Write out exactly the lines running from the one that contains "Simulation summary" through the end of the material.

● **GIVEN MATERIAL**
################
{"compound": "CoRhSe4", "space_group": "P2/m", "method": "r²SCAN+rVV10", "unscreened Drude plasma frequency ħω_p [eV]": 4.16, "lowest unscreened intraband plasma energy over electric-field directions [eV]": 3.26, "lowest plasmon frequency [eV]": 21.51, "percentage of solar radiation absorbed by an opaque slab [%]": 45, "luminous transmittance T_lum for a 10 nm thin film [%]": 26, "width of the energy range where the principal components of Re ε differ in sign [eV]": 0.00}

Simulation summary

Ta2AlC (0001) (P6_3/mmc)/SrZrO3 (110) (Pm-3m) junction | r2SCAN+rVV10 (remark: this method failed a lab check: work of separation) | work of separation: 2.24 J/m²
################
● **RESULT FOR THIS TASK**
Simulation summary

Ta2AlC (0001) (P6_3/mmc)/SrZrO3 (110) (Pm-3m) junction | r2SCAN+rVV10 (remark: this method failed a lab check: work of separation) | work of separation: 2.24 J/m²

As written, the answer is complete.